» **INSTRUCTIONS FOR THE TASK**:
In the entries below, find the line with "rupture of the Si–N linkage of Si(NH2)(OH)2–NH2" and the line with "aqueous oxidation of the Si-Si". Reproduce those two lines and every line between them exactly, and nothing more.

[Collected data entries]
┏━━
Formula; Case; Functional; Remark; Result
aqueous InCl2(H2O)-NH2 + HCl reaction (In–N cleavage, InN cluster model); 3 additional explicit water molecules, 1 M preassociated etchant, incoming ligand binds to the metal first; ωB97M-V/SMD//B3LYP-D4; "this method missed its lab check; includes the metal's uptake of water; the metal may hold too few waters"; "Gibbs free energy of the reactant complex relative to the separated reactants at 25 °C -60.9 kJ/mol; first transition-state free energy referenced to the reactants at infinite separation (indium–chlorine bond formation, 25 °C) -34.5 kJ/mol; Gibbs free energy change from the separated reactants to the bond-intact intermediate bearing a new non-water ligand on the metal center at 25 °C -68.3 kJ/mol; G(TS2) − G(separated reactants) for the In–N bond-breaking step at 25 °C -18.9 kJ/mol; G(product complex) − G(separated reactants) at 25 °C -49.1 kJ/mol"
rupture of the Si–N linkage of Si(NH2)2F–NHSiH3 (a molecular model of silicon nitride) by HF and H3O⁺ acting together in water; reactants plus 3 explicit H2O, preformed etchant complex conc. 1 M, associative mechanism; r2SCAN-D4/SMD//B3LYP-D4; this method missed its lab check; "Gibbs free energy of the reactant complex relative to the separated reactants at 25 °C -14.1 kJ/mol; G(TS1) − ΣG(isolated reactants) at 25 °C (Si–F bond formation and 3 H transfers) -7.2 kJ/mol; relative Gibbs energy of intermediate 1 (adduct, 25 °C, separated reactants = 0) -92.2 kJ/mol; ΔG‡(TS2) with respect to the separated reactants for Si–O bond formation at 25 °C -79.1 kJ/mol; second-intermediate free energy referenced to the free reactants (adduct, 25 °C) -111.6 kJ/mol; relative Gibbs energy of intermediate 3 (adduct, 25 °C, separated reactants = 0) -101.4 kJ/mol"
aqueous-phase oxidation of the Ge-H bond in the GeH(GeH3)2-H cluster model of Ge by the HO2⁻ anion; 6 extra explicit waters, c(etchant) = 1 mol/L, oxidation in one step; ωB97M-V/SMD//B3LYP-D4; this method missed its lab check; "Gibbs free energy of the reactant complex relative to the separated reactants at 25 °C 20.5 kJ/mol; G(product complex) − G(separated reactants) at 25 °C -332.4 kJ/mol"
aqueous oxidation of the Ge-Ge bond of GeH2(GeH3)-GeH3 (a cluster model of germanium) by H2O2 with F⁻; one-step oxidation by 1 molar preassociated etchant with 3 added explicit waters; ωB97M-V/C-PCM//B3LYP-D4; this method missed its lab check; "Gibbs free energy of the reactant complex relative to the separated reactants at 25 °C 38.3 kJ/mol; G(product complex) − G(separated reactants) at 25 °C -298.4 kJ/mol"
the aqueous cleavage of the Si-Si bond of Si(OH)3-SiH3 (a cluster model of silicon) by F⁻; 1 further explicit water, etchant at 1 mol/L, associative path; PBE0-D3(BJ)/SMD//B3LYP-D4; "this method missed its lab check; with so few waters the separated reactants lie too high, so the etchant seems too reactive"; "Gibbs free energy of the reactant complex relative to the separated reactants at 25 °C -19.0 kJ/mol; first transition-state free energy referenced to the reactants at infinite separation (silicon–fluorine bond formation, 25 °C) 8.7 kJ/mol; free energy of the adduct intermediate relative to the isolated reactants at 25 °C -7.3 kJ/mol; Gibbs free energy of TS2 (Si–Si cleavage and H transfer) relative to the separated reactants at 25 °C 2.3 kJ/mol; G(product complex) − G(separated reactants) at 25 °C -91.7 kJ/mol"
wet-etch step in which aqueous H3O⁺ breaks the Si-Cl bond of SiH2(SiH3)-Cl (a model cluster for silicon previously etched with a halogen) by acid hydrolysis; 3 extra explicit H2O, [etchant] = 1 M, associative pathway; ωB97M-V/C-PCM//B3LYP-D4; "this method missed its lab check; probably too high, as the hydronium must stay beside the bond"; "Gibbs free energy of the reactant complex relative to the separated reactants at 25 °C 42.5 kJ/mol; free energy of the adduct intermediate relative to the isolated reactants at 25 °C 63.7 kJ/mol; free energy of the second transition state (Si–Cl bond breaking and hydrogen transfer) with respect to the isolated reactants at 25 °C 80.5 kJ/mol; G(product complex) − G(separated reactants) at 25 °C 74.6 kJ/mol"
aqueous-phase oxidation of the Ge-H bond in the GeH(GeH3)(OH)-H cluster model of Ge by the HO2⁻ anion; 3 more waters included explicitly, 1 mol dm⁻³ etchant, oxidation proceeds stepwise; ωB97M-V/SMD//B3LYP-D4; this method missed its lab check; "Gibbs free energy of the reactant complex relative to the separated reactants at 25 °C 13.5 kJ/mol; free energy of the adduct intermediate relative to the isolated reactants at 25 °C 14.3 kJ/mol; G(product complex) − G(separated reactants) at 25 °C -356.0 kJ/mol"
cleavage of the Si–N bond of the silicon nitride cluster model Si(NHSiH3)(OH)2-NHSiH3 by HF in aqueous solution; 3 extra explicit H2O, [etchant] = 1 M, associative pathway; PBE0-D3(BJ)/SMD//B3LYP-D4; this method missed its lab check; "Gibbs free energy of the reactant complex relative to the separated reactants at 25 °C 24.3 kJ/mol; first transition-state free energy referenced to the reactants at infinite separation (silicon–fluorine bond formation, 25 °C) 55.5 kJ/mol; relative Gibbs energy of intermediate 1 (adduct, 25 °C, separated reactants = 0) -5.7 kJ/mol; second-intermediate free energy referenced to the free reactants (adduct, 25 °C) -1.9 kJ/mol; G(TS2) − G(separated reactants) for the Si–N bond-breaking step at 25 °C 3.2 kJ/mol; G(product complex) − G(separated reactants) at 25 °C -33.9 kJ/mol"
H3PO4-assisted reaction of H2O with Si(SiH3)3-H (Si cluster model) that breaks the Si–H bond in aqueous solution; with 3 extra water molecules treated explicitly, 1 mol L⁻¹ etchant, direct pathway involving no adduct; ωB97M-V/C-PCM//B3LYP-D4; this method missed its lab check; "Gibbs free energy of the reactant complex relative to the separated reactants at 25 °C 35.0 kJ/mol; Gibbs free energy of activation for Si–O bond formation, Si–H bond cleavage and 4 H transfers at 25 °C relative to the separated reactants 157.5 kJ/mol; G(product complex) − G(separated reactants) at 25 °C -10.0 kJ/mol"
rupture of the Si–N linkage of Si(NH2)(OH)2–NH2 (a molecular model of silicon nitride) by HF and H3O⁺ acting together in water; reactants plus 3 explicit H2O, preformed etchant complex conc. 1 M, associative mechanism; ωB97M-V/C-PCM//B3LYP-D4; this method missed its lab check; "Gibbs free energy of the reactant complex relative to the separated reactants at 25 °C -28.1 kJ/mol; first transition-state free energy referenced to the reactants at infinite separation (silicon–oxygen bond formation, 25 °C) -21.0 kJ/mol; relative Gibbs energy of intermediate 1 (adduct, 25 °C, separated reactants = 0) -45.2 kJ/mol; TS2 free energy vs. free reactants (2 H transfers, 25 °C) -31.0 kJ/mol; second-intermediate free energy referenced to the free reactants (adduct, 25 °C) -94.8 kJ/mol; ΔG of TS3 vs. separated reactants (Si-F bond forming, 3 H transfers, 25 °C) -52.4 kJ/mol"
aqueous oxidation of the Si-Si bond of Si(SiH3)2(OH)-SiH3 (a cluster model of silicon) by H2O2 with H3O⁺; one-step oxidation by 1 molar preassociated etchant with 3 added explicit waters; r2SCAN-D4/SMD//B3LYP-D4; this method missed its lab check; "Gibbs free energy of the reactant complex relative to the separated reactants at 25 °C 12.5 kJ/mol; Gibbs energy of the transition state relative to the separated reactants (2 Si-O bonds form, Si-Si breaks, O-O breaks and 3 H transfers, 25 °C) 66.6 kJ/mol; G(product complex) − G(separated reactants) at 25 °C -502.7 kJ/mol"
cleavage of the Si–C bond in Si(CH3)3-CH3, a molecular model of low-k organosilicate glass, by the HF2⁻ ion in water; with 3 extra water molecules treated explicitly, 1 mol L⁻¹ etchant, direct pathway involving no adduct; PBE0-D3(BJ)/SMD//B3LYP-D4; this method missed its lab check; "Gibbs free energy of the reactant complex relative to the separated reactants at 25 °C 30.8 kJ/mol; Gibbs energy of the transition state relative to the separated reactants (Si-F forms, Si-C breaks and H transfer, 25 °C) 184.0 kJ/mol; G(product complex) − G(separated reactants) at 25 °C -57.2 kJ/mol"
┗━━
» **EXERCISE RESPONSE**:
rupture of the Si–N linkage of Si(NH2)(OH)2–NH2 (a molecular model of silicon nitride) by HF and H3O⁺ acting together in water; reactants plus 3 explicit H2O, preformed etchant complex conc. 1 M, associative mechanism; ωB97M-V/C-PCM//B3LYP-D4; this method missed its lab check; "Gibbs free energy of the reactant complex relative to the separated reactants at 25 °C -28.1 kJ/mol; first transition-state free energy referenced to the reactants at infinite separation (silicon–oxygen bond formation, 25 °C) -21.0 kJ/mol; relative Gibbs energy of intermediate 1 (adduct, 25 °C, separated reactants = 0) -45.2 kJ/mol; TS2 free energy vs. free reactants (2 H transfers, 25 °C) -31.0 kJ/mol; second-intermediate free energy referenced to the free reactants (adduct, 25 °C) -94.8 kJ/mol; ΔG of TS3 vs. separated reactants (Si-F bond forming, 3 H transfers, 25 °C) -52.4 kJ/mol"
aqueous oxidation of the Si-Si bond of Si(SiH3)2(OH)-SiH3 (a cluster model of silicon) by H2O2 with H3O⁺; one-step oxidation by 1 molar preassociated etchant with 3 added explicit waters; r2SCAN-D4/SMD//B3LYP-D4; this method missed its lab check; "Gibbs free energy of the reactant complex relative to the separated reactants at 25 °C 12.5 kJ/mol; Gibbs energy of the transition state relative to the separated reactants (2 Si-O bonds form, Si-Si breaks, O-O breaks and 3 H transfers, 25 °C) 66.6 kJ/mol; G(product complex) − G(separated reactants) at 25 °C -502.7 kJ/mol"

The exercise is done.